Work to be completed: Copy, exactly and without additions, every line in the records below from the one holding "With rev-vdW-DF2, we" through the one holding "Calculations on a gold", both ends included.

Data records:
Calculations on a foreign Mo atom on the (111) crystal face of cubic Cu [Fm-3m] ((332) vicinal, no reconstruction, step B (close-packed, triangular microfacet), 11.7 Å terraces, Mo_ad on the terrace, 1 Mo/7.6 Å of step) with GGA-PBEsol yield a magnetic moment of Mo of 3.4 μB.
Calculations on the gas-phase dissociative electron attachment e⁻ + InOF → InO + F⁻ with r2SCAN-D4//ωB97X-D3(BJ) (remark: not checked against measurements) yield a thermochemical threshold energy at 0 K of 0.82 eV.
Calculations on an unsupported 8-cation-layer slab model of the (01-12) surface of α-Al<sub>2</sub>O<sub>3</sub> (corundum, R-3c) (orientation given for a 4.8 × 4.8 × 13.0 Å bulk cell, each surface carrying 1 adsorbed H<sub>2</sub>O per 24 Å²) with one-shot HSE06 on r2SCAN+rVV10 orbitals and geometries (remark: this method missed its lab check; sensitive to the arrangement of H; the k-mesh can miss a band edge) yield an ionisation energy (from the bulk band edge, mean of both faces) of 7.86 eV.
With rev-vdW-DF2, we obtain for a single Nb adatom on bare TiN(111), ending in Ti (remark: the same calculation in r2SCAN+rVV10 missed its lab check on metal adatoms; the program warned about an electronic state) an adsorption energy from the free atom (negative if bound) of -5.751 eV.
Calculations on a gold substitutional on zinc in ZnO (charge state -1, Au relaxed off-center) with HSE06 (partly with r2SCAN force constants) + T-matrix (remark: not checked against measurements; the defect's scattering is probably a little low; a weak resonance can come from the cell's size) yield a resonant phonon-scattering frequency of 1.7 THz.
Calculations on an O atom (in CO; bonded to C, and to 2 Mo of the surface) of the adsorbed product of the step CoCp(CO)2 → Co(C5H5)(CO)* + CO* on bare Mo(110) (coverage 0.89 per nm²) with RPBE ΔSCF on r2SCAN+rVV10 geometries (remark: not checked against measurements; the product may have lower forms) yield a core-level O 1s binding-energy shift (relative to O bonded to C in gaseous CoCp(CO)2, after adding the adsorbate-free surface's work function) of -2.75 eV.
Calculations on the migration of a substitutional Ru impurity atom into a neighboring V_Nb in cubic Nb [Im-3m] (hop length 2.86 Å, hop vector (0.5, 0.5, 0.5) in units of the lattice vectors a, b, c) with PBEsol + a wind-force scattering model (remark: the same calculation in r2SCAN missed its lab check; its sign is often wrong in transition metals) yield an electron-wind coefficient K, the wind's effective charge times the resistivity (negative if pushed along the electron flow) (current along the jump) of 93 μΩ cm.
Calculations on a near-interface interstitial H atom in the pseudomorphic Al<sub>0.25</sub>Ga<sub>0.75</sub>N-on-GaN(0001) stack (2.5 Å into the Al0.25Ga0.75N from interface 1, the Ga face, (0001), of GaN against Al0.25Ga0.75N, bonded to 1 N at charge +1, bonded to 3 Ga at charge -1) with TASK (remark: one site in one model; shallow levels aren't counted) yield a stable charge with the Fermi level at the VBM of GaN of 1 e and a stable charge with the Fermi level at the CBM of GaN of -1 e.
With ωB97M-V without VV10//ωB97X-D3(BJ), we obtain for gaseous GeCl3(OCH2CF3) (name: trichloro(2,2,2-trifluoroethoxy)germane) (remark: not checked against measurements) a mean static electronic polarizability of 14.8 Å³.
Calculations on cyclic CH<sub>2</sub>CH<sub>2</sub>CH<sub>2</sub>CH<sub>2</sub>CH<sub>2</sub>CH adsorbed on the Pt(111) surface with rev-vdW-DF2 (remark: this method missed its lab check) yield a formation energy (against CH4(g) and H2(g)) of 3.41 eV.
With r2SCAN with HSE06 band edges, we obtain for a substitutional scandium atom in diamond (C) (remark: a charge may not be stable; this method missed its lab check) a highest stable charge of 2 e.
With r2SCAN+rVV10, we obtain for a P4mm PbTiO<sub>3</sub>(001) ferroelectric capacitor with SrO-terminated SrRuO<sub>3</sub>(001) top and bottom electrodes in short circuit (17 cation planes thick, ending in TiO2, cubic perovskite SrRuO3 strained to fit the film, abrupt single-domain model, with Zr in place of all the outermost cations at its top interface, polarized toward the top interface, planes counted from the interface that the polarization points away from) (remark: not checked against measurements) a mean cation Bader charge in cation plane 7 of 2.31 e, a mean cation Bader charge in cation plane 8 of 1.44 e, a mean cation Bader charge in cation plane 9 of 2.31 e, a mean cation Bader charge in cation plane 10 of 1.44 e, a mean cation Bader charge in cation plane 11 of 2.31 e and a mean cation Bader charge in cation plane 12 of 1.44 e.
With r2SCAN+rVV10, we obtain for CH4 adsorbed on bare β-Mo2N(001) (coverage 0.69 per nm², intact) (remark: the surface is metastable, as it has a lower form) a net Bader charge on the adsorbate of -0.04 e and a work function change on adsorption of -0.22 eV.
Calculations on rutile TiO<sub>2</sub> with 2 Ti replaced by Ga and 1 oxygen vacancy in a supercell of 8 formula units (most stable arrangement found, (001)-oriented film, +2% in-plane biaxial strain, P1 symmetry, axes of the ideal rutile cell, a ≤ b, monodomain, clamped-cell response at 0 K) with DFT-LDA (remark: the same calculation in r2SCAN+rVV10 missed its lab check; the cell is polar, so this may be a frozen ferroelectric's response; undoped rutile TiO2 comes out much too soft) yield a lowest principal static permittivity of 51.6, a middle principal static permittivity of 94.4 and a highest principal static permittivity of 389.
With DFT-LDA, we obtain for brookite-phase TiO<sub>2</sub> with 2 gadolinium substituted for titanium and 1 oxygen vacancy for every 8 formula units (stress-free, lowest-energy arrangement identified) (remark: the same calculation in r2SCAN+rVV10 missed its lab check; the brookite cell is partly reconstructed; these methods wrongly put other TiO2 phases below rutile; the brookite cell's phonons weren't tested) an energy relative to the rutile phase of -199.5 meV per formula unit.
Calculations on a boron substitutional on lithium in ferroelectric LiTaO<sub>3</sub> [R3c] with HSE yield a distance from the B atom to its nearest neighbour, O (charge +2) of 1.41 Å, a displacement of the B atom from the lattice site (charge +2) of 0.62 Å, a distance from the B atom to its nearest neighbour, O (charge 0) of 1.47 Å and a displacement of the B atom from the lattice site (charge 0) of 2.02 Å.
Calculations on a bismuth substitutional on silicon in β-Si<sub>3</sub>N<sub>4</sub> (charge -1, atom: N with 2 Si at 1.70 Å and 1 Bi at 2.18 Å, 1.9 Å from the defect) with r2SCAN ΔSCF (remark: such values missed their lab check) yield a core-level N 1s binding-energy shift (relative to the same site in the perfect crystal) of -1.41 eV, a core-level N 1s binding-energy shift (relative to the mean over N's sites in the perfect crystal) of -1.31 eV, an initial-state part of the N 1s shift (relative to the same site in the perfect crystal) of -0.94 eV and a final-state (screening) part of the N 1s shift (relative to the same site in the perfect crystal) of -0.47 eV.
With r2SCAN-D4//ωB97X-D3(BJ), we obtain for dissociative electron attachment to gas-phase Al(CF<sub>3</sub>)Cl yielding Cl⁻ and Al(CF<sub>3</sub>) (remark: not checked against measurements) a thermochemical threshold energy at 0 K of 0.20 eV.
Calculations on polar orthorhombic (Pca21) ZrO<sub>2</sub> with Gd on 6.25% of the cation sites and compensating vacancies on 1.56% of the O sites ((001) film with ε<sub>xx</sub> = ε<sub>yy</sub> = +2% in the film plane, one quasirandom Zr<sub>30</sub>Gd<sub>2</sub>O<sub>63</sub> supercell, monodomain, index 1 for the long axis, index 3 for the polarization direction relative to fluorite) with GGA-PBEsol (remark: not checked against measurements) yield an elastic constant C11 of 255 GPa, an elastic constant C22 of 336 GPa, an elastic constant C33 of 333 GPa, an elastic constant C23 of 111 GPa, an elastic constant C13 of 85 GPa and an elastic constant C12 of 84 GPa.
With ωB97M-V//ωB97X-D3(BJ), we obtain for the gas-phase ion-pair formation e⁻ + Mg(OH)(OtBu) → Mg(OtBu)⁺ (rearranged) + OH⁻ + e⁻ (remark: not checked against measurements) a thermochemical threshold energy at 0 K of 9.95 eV.
With r²SCAN, we obtain for B-doped wurtzite Ga<sub>0.75</sub>Sc<sub>0.25</sub>N with B on 12.5% of cation sites (σ = 0, Ga<sub>30</sub>Sc<sub>12</sub>B<sub>6</sub>N<sub>48</sub> SQS (one configuration), lowest path found for P reversal of 48 f.u., no constraint on the path) (remark: not checked against measurements) a switching barrier of 62.1 meV per formula unit.
Calculations on CH<sub>3</sub>O adlayer on the Al-terminated RuAl (100) facet (surface cell area 1.07 nm²) with rev-vdW-DF2 (remark: not checked against measurements; the surface itself rearranges; at best metastable in rev-vdW-DF2; a forced packing, past saturation) yield a mean formation energy per adsorbate (13.0 per nm², against CH4(g), H2O(g) and H2(g)) of 0.66 eV.
With PBEsol ΔSCF on r2SCAN geometries, we obtain for As on Si's site next to Hf on Si's site in α-quartz SiO2 [P3221] (charge +1, atom: As with 4 O at 1.67 to 1.68 Å, part of the defect) (remark: such values missed their lab check) a core-level As 3d binding-energy shift (relative to As on Si's site at charge +1) of -0.31 eV.
Calculations on the gas-phase abstraction Pt(MeCp)(CH3)3 + Cl → Pt(MeCp)(CH2)(CH3)2 + HCl with PW6B95-D3(BJ)//ωB97X-D3(BJ) (remark: the same calculation in ωB97M-V missed its lab check on transition metals' reaction enthalpies) yield a reaction enthalpy at 298 K of -15.5 kJ/mol.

Exercise response:
With rev-vdW-DF2, we obtain for a single Nb adatom on bare TiN(111), ending in Ti (remark: the same calculation in r2SCAN+rVV10 missed its lab check on metal adatoms; the program warned about an electronic state) an adsorption energy from the free atom (negative if bound) of -5.751 eV.
Calculations on a gold substitutional on zinc in ZnO (charge state -1, Au relaxed off-center) with HSE06 (partly with r2SCAN force constants) + T-matrix (remark: not checked against measurements; the defect's scattering is probably a little low; a weak resonance can come from the cell's size) yield a resonant phonon-scattering frequency of 1.7 THz.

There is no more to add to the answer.